● **Task**
In your reply, restate all of the records below word for word.

● **Saved entries**
Cu2.9Ag0.1SbSe4 [I-42m] has an ML-estimated transverse velocity that is 1.97 km s⁻¹.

## MgCu₂Si (P4/mmm, tetragonal)
ML-r2SCAN meta-GGA results
electronic DOS at the Fermi energy: 0.242 per eV per atom

## B₃AlO₆ (R3̄, rhombohedral)
ML-r2SCAN meta-GGA results
elastic constant C44: 68.7 GPa

## ZrWAl₆ (P4/mmm, tetragonal)
ML-r2SCAN meta-GGA results
Debye temperature (ΘD): 548 K

## Sr10Y11Zn9Ni8Ir2 (Amm2)
ML-r2SCAN meta-GGA results
imaginary part of the dielectric constant due to interband transitions at 0.5 eV: 80

## MgPdGa₂ (Cmcm, orthorhombic)
ML-r2SCAN meta-GGA results
universal elastic anisotropy (AU): 1.81

## Cs₆Sn₃Te₃S₁₃ (P1̄, triclinic)
ML-r2SCAN+rVV10 results
hole effective mass along c: 4.5 m₀

## CsHgRhF₆ (Cc, monoclinic)
ML-r2SCAN shifted to the HSE06 gap results
refractive-index anisotropy at 589 nm: 0.118

## Hf₂ZrFe₅Co₈Si₄ (P6̄m2, hexagonal)
ML-r2SCAN meta-GGA results
energy advantage of parallel spin alignment over the best alternative arrangement: 11 meV per magnetic atom

## NiIn₂O₄ (P4/mmm, tetragonal)
ML-r2SCAN meta-GGA results
maximum on-site magnetic moment: 1.61 μ_B

## Pd(001)/BeO(112̄0) interface
ML-r2SCAN+rVV10 results
remark: this method failed a lab check
adhesion energy Wad (capped at twice the metal's surface energy): 0.92 J m-2

## CoMn2O6 (P42/mnm)
ML-r2SCAN+U results
density: 5.44 g/cm^3

## N3H3IO2 (Cmce)
ML-r2SCAN+rVV10 shifted to the HSE06 gap results
direct optical absorption coefficient α at λ = 589 nm: 0.3 per μm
Learned estimates of DFT results for possibly hypothetical materials

1. CrCoB [Fmmm], (010) surface: ML-RPBE RPBE-calculated oxygen adsorption energy ΔE_O* -1.16 eV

Mg3Mn2Cd3CoF18 in P4/m
functional: ML-HSE
estimated energy gap: 3.97 eV

LiScCa2Cd4Te8 in P-3m1, trigonal
functional: ML-HSEsol
estimated energy gap: 1.79 eV

Mg6Bi2PN in Fm-3m, cubic
functional: ML-DD-r²SCANH with spin-orbit coupling
estimated energy gap: 0.89 eV

Cu2MgWO6 in P21/c
functional: ML-DD-r²SCANH with spin-orbit coupling
estimated energy gap: 3.24 eV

● **Exercise output**
Cu2.9Ag0.1SbSe4 [I-42m] has an ML-estimated transverse velocity that is 1.97 km s⁻¹.

## MgCu₂Si (P4/mmm, tetragonal)
ML-r2SCAN meta-GGA results
electronic DOS at the Fermi energy: 0.242 per eV per atom

## B₃AlO₆ (R3̄, rhombohedral)
ML-r2SCAN meta-GGA results
elastic constant C44: 68.7 GPa

## ZrWAl₆ (P4/mmm, tetragonal)
ML-r2SCAN meta-GGA results
Debye temperature (ΘD): 548 K

## Sr10Y11Zn9Ni8Ir2 (Amm2)
ML-r2SCAN meta-GGA results
imaginary part of the dielectric constant due to interband transitions at 0.5 eV: 80

## MgPdGa₂ (Cmcm, orthorhombic)
ML-r2SCAN meta-GGA results
universal elastic anisotropy (AU): 1.81

## Cs₆Sn₃Te₃S₁₃ (P1̄, triclinic)
ML-r2SCAN+rVV10 results
hole effective mass along c: 4.5 m₀

## CsHgRhF₆ (Cc, monoclinic)
ML-r2SCAN shifted to the HSE06 gap results
refractive-index anisotropy at 589 nm: 0.118

## Hf₂ZrFe₅Co₈Si₄ (P6̄m2, hexagonal)
ML-r2SCAN meta-GGA results
energy advantage of parallel spin alignment over the best alternative arrangement: 11 meV per magnetic atom

## NiIn₂O₄ (P4/mmm, tetragonal)
ML-r2SCAN meta-GGA results
maximum on-site magnetic moment: 1.61 μ_B

## Pd(001)/BeO(112̄0) interface
ML-r2SCAN+rVV10 results
remark: this method failed a lab check
adhesion energy Wad (capped at twice the metal's surface energy): 0.92 J m-2

## CoMn2O6 (P42/mnm)
ML-r2SCAN+U results
density: 5.44 g/cm^3

## N3H3IO2 (Cmce)
ML-r2SCAN+rVV10 shifted to the HSE06 gap results
direct optical absorption coefficient α at λ = 589 nm: 0.3 per μm
Learned estimates of DFT results for possibly hypothetical materials

1. CrCoB [Fmmm], (010) surface: ML-RPBE RPBE-calculated oxygen adsorption energy ΔE_O* -1.16 eV

Mg3Mn2Cd3CoF18 in P4/m
functional: ML-HSE
estimated energy gap: 3.97 eV

LiScCa2Cd4Te8 in P-3m1, trigonal
functional: ML-HSEsol
estimated energy gap: 1.79 eV

Mg6Bi2PN in Fm-3m, cubic
functional: ML-DD-r²SCANH with spin-orbit coupling
estimated energy gap: 0.89 eV

Cu2MgWO6 in P21/c
functional: ML-DD-r²SCANH with spin-orbit coupling
estimated energy gap: 3.24 eV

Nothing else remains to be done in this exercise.